About this exercise
Nothing but the lines from the one containing "Si 11.218 11.87 14.966" through the end of the data below may appear in the response, each one exact.

Saved data entries:
━━━━━━━━

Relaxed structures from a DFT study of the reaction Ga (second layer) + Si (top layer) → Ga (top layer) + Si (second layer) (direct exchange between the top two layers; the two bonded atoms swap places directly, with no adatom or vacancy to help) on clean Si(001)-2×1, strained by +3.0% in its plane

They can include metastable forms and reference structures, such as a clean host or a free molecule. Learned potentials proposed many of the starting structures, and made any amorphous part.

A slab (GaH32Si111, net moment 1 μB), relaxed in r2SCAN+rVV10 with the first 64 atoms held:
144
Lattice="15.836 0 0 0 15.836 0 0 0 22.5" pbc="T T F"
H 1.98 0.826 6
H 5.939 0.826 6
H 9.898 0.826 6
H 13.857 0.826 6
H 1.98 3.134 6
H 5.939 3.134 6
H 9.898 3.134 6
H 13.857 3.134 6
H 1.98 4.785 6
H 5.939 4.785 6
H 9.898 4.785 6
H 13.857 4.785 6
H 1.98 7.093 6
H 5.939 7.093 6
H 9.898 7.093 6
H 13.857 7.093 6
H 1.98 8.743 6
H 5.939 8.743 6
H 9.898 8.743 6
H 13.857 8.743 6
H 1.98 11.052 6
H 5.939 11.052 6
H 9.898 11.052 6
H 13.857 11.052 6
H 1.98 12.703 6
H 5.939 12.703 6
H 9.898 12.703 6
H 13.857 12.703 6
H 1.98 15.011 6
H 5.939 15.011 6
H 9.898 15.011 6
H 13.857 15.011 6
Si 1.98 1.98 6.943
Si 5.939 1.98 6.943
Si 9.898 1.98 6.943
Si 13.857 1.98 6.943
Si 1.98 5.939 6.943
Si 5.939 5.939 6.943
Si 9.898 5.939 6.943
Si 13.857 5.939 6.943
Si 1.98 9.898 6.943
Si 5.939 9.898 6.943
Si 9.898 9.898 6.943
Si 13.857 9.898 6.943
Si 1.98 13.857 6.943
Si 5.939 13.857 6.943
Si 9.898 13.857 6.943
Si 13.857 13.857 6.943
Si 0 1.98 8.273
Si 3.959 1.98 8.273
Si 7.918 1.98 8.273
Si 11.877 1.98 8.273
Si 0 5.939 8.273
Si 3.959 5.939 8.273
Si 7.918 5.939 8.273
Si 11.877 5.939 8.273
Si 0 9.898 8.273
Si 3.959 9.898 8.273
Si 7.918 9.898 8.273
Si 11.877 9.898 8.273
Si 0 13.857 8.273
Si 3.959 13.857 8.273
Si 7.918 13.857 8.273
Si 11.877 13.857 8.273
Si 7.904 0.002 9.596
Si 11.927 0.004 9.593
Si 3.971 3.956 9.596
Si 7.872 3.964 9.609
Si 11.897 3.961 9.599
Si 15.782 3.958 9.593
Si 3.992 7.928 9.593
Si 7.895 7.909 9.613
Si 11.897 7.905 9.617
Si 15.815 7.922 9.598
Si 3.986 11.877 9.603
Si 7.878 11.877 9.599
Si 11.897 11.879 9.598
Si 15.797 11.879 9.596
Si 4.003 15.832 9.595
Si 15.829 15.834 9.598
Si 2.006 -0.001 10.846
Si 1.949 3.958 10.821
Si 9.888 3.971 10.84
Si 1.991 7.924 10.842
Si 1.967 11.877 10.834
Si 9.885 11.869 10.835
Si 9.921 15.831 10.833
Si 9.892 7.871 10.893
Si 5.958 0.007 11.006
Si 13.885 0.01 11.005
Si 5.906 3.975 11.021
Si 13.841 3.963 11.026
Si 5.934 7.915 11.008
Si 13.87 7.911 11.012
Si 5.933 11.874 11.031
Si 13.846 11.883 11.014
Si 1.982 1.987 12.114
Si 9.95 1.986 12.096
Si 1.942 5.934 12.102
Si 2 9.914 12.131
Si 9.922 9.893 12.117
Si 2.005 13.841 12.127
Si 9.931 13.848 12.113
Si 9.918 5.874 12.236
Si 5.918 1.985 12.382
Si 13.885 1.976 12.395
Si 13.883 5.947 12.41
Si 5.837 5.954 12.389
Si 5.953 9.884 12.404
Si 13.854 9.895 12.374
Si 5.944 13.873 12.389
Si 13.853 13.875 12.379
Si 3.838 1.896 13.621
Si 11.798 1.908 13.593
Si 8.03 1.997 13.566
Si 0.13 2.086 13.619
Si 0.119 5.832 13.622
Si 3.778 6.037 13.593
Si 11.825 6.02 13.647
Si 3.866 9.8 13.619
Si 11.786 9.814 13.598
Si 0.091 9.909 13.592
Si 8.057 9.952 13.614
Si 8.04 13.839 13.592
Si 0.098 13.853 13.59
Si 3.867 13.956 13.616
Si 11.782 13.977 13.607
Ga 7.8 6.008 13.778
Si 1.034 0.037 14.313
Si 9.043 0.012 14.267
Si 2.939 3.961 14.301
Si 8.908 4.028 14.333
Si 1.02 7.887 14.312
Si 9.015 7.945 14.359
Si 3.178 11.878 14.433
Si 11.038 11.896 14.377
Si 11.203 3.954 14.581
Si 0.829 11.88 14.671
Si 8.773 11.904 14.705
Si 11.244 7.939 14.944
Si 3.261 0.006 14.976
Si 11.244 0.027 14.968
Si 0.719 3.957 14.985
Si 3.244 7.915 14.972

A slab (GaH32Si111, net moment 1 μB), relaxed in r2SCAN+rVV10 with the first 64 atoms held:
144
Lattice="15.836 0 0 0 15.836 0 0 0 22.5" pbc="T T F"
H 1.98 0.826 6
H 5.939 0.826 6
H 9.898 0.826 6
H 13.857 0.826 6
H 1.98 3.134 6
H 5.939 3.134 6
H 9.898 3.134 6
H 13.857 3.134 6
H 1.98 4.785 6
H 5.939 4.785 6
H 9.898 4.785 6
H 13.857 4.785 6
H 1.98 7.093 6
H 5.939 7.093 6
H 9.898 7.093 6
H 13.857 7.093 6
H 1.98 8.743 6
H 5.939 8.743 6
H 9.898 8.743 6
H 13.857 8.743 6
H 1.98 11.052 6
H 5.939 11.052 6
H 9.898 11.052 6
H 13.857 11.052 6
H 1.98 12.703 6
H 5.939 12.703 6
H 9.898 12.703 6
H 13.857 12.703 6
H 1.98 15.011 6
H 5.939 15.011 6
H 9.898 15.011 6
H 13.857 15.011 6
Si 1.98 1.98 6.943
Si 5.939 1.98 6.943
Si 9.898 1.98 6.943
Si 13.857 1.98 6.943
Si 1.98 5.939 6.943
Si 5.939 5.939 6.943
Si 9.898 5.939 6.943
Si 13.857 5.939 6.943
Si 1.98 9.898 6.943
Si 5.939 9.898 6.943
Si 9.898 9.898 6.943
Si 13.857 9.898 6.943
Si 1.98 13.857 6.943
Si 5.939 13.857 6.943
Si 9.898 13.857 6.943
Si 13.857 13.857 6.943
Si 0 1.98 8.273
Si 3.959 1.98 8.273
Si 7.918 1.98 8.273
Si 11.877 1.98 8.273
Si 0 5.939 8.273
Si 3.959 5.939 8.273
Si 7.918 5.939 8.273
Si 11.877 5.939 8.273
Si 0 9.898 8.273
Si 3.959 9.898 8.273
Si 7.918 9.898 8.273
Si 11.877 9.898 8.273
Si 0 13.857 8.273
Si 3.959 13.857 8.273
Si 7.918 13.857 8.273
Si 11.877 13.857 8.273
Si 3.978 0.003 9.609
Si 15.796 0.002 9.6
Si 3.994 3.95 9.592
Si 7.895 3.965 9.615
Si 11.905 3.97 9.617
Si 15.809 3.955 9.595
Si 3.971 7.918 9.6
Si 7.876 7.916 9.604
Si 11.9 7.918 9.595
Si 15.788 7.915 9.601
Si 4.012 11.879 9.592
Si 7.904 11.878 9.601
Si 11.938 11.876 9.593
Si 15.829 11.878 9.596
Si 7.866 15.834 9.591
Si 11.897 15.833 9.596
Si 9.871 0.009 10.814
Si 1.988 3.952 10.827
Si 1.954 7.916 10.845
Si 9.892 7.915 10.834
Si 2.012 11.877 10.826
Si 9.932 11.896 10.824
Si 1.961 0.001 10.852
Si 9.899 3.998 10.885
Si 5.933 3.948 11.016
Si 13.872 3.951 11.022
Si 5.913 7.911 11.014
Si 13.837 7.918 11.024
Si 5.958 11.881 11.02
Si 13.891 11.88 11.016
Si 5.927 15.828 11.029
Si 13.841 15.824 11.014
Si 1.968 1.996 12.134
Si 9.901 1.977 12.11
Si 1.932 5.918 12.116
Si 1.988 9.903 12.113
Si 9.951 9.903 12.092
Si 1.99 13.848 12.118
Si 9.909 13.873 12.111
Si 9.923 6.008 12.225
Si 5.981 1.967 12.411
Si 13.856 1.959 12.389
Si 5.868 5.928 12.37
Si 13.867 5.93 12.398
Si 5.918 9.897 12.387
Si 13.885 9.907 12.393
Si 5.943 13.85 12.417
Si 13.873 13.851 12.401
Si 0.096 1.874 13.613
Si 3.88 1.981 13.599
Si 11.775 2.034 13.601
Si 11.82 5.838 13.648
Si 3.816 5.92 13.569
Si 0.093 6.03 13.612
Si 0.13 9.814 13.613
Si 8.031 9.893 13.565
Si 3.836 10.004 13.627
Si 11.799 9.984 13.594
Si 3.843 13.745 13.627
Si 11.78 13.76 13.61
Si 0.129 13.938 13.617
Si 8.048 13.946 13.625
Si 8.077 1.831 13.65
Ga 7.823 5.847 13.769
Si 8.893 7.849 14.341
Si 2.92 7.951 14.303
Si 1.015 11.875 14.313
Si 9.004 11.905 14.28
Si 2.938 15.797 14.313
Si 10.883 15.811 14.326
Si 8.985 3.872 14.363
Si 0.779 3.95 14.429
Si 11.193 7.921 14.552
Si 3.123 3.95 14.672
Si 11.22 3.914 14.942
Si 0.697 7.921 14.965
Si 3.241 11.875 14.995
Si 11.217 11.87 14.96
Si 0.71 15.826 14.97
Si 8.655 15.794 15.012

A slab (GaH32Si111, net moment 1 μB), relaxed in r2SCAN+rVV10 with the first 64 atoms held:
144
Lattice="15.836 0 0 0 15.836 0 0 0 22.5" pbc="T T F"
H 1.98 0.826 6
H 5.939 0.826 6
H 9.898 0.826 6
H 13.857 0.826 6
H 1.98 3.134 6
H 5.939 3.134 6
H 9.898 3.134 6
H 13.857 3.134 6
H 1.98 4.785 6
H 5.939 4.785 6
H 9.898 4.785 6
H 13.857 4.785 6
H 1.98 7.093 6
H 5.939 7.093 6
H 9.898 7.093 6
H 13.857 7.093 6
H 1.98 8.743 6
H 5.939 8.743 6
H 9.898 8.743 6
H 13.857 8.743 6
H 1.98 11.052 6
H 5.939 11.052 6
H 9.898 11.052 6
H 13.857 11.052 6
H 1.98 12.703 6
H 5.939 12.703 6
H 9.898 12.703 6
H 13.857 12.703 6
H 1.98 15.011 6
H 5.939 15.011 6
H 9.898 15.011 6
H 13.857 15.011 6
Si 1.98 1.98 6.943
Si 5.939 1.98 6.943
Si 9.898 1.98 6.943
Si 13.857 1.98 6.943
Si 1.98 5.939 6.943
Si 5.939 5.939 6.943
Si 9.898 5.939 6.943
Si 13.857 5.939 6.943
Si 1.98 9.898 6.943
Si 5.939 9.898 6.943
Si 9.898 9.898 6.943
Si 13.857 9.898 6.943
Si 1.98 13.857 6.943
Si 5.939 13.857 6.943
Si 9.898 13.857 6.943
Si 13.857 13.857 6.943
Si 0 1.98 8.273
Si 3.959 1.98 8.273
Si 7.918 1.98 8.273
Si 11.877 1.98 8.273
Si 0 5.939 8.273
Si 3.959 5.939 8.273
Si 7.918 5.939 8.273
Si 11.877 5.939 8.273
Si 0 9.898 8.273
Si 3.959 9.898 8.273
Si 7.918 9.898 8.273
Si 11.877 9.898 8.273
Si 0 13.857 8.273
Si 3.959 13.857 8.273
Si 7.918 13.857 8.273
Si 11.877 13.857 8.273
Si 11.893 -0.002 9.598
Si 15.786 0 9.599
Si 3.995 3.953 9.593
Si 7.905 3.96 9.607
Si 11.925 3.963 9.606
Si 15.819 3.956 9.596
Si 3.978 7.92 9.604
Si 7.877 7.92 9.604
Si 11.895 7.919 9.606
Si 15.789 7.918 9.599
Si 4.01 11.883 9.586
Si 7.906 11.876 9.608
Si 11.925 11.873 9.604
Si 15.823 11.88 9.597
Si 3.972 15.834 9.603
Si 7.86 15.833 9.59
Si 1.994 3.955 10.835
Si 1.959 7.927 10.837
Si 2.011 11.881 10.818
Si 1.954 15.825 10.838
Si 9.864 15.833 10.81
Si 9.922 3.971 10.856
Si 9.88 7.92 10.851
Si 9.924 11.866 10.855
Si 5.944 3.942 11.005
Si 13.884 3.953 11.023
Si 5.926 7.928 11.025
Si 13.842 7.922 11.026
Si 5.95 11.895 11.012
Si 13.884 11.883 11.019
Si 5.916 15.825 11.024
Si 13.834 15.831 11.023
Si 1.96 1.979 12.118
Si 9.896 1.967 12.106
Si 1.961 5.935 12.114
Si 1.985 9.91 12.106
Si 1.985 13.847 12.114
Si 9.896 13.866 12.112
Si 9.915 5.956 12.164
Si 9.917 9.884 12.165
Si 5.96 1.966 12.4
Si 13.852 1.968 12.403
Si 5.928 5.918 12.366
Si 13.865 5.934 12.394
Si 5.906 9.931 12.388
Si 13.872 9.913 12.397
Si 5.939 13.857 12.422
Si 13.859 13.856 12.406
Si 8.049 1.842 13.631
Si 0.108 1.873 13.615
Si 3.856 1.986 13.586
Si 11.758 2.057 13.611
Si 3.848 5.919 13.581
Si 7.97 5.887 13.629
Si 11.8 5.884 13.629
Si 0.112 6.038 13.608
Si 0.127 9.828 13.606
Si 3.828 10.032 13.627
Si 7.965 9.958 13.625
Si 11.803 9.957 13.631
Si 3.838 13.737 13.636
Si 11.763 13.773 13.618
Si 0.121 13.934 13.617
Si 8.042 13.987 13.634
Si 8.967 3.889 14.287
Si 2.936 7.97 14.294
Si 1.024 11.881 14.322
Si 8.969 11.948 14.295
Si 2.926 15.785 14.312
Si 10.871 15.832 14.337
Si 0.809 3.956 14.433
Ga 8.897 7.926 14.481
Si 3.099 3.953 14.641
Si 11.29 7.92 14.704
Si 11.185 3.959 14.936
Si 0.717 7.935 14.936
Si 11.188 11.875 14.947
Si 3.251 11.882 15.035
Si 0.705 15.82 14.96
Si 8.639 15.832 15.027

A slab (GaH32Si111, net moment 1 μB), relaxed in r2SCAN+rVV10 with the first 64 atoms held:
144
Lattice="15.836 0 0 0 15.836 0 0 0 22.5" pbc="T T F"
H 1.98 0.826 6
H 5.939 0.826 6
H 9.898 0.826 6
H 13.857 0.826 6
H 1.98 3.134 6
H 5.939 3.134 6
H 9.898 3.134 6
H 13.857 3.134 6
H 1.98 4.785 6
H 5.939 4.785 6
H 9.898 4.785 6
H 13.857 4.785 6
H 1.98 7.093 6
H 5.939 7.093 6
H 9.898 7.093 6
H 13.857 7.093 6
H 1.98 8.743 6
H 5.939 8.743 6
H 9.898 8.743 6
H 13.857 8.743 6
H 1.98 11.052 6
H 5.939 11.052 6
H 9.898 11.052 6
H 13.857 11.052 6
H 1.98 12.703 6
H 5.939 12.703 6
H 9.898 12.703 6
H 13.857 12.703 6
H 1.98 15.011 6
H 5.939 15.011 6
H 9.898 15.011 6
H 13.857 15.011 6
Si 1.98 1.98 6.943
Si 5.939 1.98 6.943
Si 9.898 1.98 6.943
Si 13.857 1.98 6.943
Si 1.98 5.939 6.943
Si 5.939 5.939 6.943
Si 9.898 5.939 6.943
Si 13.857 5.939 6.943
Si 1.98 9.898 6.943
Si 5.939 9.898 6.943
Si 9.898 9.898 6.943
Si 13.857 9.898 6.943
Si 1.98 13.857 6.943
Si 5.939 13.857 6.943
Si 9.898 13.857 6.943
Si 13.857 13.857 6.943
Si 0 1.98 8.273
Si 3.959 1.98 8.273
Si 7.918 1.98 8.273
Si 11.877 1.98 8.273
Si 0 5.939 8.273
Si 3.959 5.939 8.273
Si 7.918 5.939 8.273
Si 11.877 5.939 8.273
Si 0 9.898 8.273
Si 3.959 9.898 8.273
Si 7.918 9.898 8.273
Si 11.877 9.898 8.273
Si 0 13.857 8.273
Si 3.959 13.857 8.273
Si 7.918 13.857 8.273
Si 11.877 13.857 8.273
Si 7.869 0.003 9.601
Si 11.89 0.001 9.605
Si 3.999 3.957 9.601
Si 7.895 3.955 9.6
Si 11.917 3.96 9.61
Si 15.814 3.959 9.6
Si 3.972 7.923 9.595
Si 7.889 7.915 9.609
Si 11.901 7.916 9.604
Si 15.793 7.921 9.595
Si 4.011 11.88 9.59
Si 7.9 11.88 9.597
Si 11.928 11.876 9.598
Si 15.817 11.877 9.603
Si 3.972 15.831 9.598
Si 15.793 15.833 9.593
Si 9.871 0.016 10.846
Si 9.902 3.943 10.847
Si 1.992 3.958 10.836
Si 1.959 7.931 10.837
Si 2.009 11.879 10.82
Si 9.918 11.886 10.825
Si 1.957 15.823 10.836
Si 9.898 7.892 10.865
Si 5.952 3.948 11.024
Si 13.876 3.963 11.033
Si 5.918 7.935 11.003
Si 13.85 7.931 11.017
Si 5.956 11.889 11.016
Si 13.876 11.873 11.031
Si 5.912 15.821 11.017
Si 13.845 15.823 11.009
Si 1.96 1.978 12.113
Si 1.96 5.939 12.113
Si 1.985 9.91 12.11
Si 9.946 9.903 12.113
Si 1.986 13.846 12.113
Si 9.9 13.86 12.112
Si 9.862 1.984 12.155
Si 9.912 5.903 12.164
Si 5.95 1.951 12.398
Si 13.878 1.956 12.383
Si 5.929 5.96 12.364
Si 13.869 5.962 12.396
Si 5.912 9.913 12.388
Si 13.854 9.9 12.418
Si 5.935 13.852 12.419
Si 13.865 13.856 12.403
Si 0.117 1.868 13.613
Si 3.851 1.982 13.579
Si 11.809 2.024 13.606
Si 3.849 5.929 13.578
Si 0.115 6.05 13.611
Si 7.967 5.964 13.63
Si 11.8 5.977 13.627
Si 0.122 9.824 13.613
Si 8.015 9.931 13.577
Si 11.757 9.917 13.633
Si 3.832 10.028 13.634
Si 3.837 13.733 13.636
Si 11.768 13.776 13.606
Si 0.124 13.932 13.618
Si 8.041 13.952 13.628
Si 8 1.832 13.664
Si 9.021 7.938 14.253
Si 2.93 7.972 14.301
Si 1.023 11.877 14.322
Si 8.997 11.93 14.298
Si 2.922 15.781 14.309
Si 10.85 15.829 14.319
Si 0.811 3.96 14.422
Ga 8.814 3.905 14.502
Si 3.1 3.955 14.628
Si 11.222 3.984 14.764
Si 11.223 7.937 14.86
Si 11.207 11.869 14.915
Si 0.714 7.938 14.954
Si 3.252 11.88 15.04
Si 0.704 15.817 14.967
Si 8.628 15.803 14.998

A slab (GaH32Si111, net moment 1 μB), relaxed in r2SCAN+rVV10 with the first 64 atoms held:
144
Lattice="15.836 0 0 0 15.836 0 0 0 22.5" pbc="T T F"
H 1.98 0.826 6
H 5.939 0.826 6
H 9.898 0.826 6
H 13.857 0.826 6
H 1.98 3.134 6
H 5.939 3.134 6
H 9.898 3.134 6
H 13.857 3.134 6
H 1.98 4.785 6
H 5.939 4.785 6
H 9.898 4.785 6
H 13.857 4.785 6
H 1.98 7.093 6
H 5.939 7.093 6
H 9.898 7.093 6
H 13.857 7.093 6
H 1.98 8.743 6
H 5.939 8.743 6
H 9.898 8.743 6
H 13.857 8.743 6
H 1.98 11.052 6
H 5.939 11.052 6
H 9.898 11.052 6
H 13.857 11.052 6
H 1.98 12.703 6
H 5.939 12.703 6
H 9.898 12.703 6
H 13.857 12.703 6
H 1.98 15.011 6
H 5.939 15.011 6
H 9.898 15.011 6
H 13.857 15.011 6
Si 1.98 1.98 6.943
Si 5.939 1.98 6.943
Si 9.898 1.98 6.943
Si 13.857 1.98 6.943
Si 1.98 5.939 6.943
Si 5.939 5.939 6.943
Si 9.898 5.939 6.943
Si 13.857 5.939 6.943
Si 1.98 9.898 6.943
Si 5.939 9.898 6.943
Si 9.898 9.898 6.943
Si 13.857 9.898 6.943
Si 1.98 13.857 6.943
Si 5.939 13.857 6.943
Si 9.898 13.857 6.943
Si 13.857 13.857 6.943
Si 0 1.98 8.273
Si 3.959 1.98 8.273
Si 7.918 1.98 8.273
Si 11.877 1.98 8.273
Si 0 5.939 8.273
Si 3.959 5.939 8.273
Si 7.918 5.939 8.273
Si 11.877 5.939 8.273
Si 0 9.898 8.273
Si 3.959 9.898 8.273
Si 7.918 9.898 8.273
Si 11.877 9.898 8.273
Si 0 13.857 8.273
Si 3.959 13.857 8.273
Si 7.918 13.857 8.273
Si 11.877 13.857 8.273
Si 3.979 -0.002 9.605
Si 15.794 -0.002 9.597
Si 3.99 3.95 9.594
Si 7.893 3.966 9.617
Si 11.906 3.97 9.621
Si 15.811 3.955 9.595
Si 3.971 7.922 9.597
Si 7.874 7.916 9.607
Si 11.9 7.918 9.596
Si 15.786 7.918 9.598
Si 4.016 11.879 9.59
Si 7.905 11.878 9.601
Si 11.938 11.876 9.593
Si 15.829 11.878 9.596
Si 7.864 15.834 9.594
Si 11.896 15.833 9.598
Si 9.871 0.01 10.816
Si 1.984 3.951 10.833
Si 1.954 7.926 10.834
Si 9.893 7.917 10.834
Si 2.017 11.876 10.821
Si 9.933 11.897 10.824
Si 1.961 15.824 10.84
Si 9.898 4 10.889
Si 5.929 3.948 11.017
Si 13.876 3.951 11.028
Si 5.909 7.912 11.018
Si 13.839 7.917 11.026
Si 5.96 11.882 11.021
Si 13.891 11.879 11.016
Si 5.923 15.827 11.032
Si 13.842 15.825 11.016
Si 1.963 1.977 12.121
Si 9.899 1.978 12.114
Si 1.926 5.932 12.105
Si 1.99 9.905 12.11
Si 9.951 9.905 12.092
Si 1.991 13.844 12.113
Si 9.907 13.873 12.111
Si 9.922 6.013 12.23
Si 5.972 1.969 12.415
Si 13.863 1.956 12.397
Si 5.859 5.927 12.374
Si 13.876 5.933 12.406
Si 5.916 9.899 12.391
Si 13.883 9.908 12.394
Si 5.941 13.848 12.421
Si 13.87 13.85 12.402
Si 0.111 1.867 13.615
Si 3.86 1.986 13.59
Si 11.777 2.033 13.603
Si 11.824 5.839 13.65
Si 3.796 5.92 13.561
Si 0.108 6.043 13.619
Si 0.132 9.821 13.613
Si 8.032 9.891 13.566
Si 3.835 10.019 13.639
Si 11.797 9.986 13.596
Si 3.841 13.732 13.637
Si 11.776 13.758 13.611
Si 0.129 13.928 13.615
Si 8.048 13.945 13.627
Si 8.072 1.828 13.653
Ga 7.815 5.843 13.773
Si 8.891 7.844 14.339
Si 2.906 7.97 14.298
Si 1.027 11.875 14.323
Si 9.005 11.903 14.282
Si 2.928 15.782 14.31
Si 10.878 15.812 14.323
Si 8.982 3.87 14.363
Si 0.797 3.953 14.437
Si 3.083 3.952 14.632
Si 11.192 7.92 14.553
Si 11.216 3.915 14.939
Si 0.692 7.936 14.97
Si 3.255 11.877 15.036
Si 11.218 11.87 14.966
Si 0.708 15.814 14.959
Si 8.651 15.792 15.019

━━━━━━━━

Task output
Si 11.218 11.87 14.966
Si 0.708 15.814 14.959
Si 8.651 15.792 15.019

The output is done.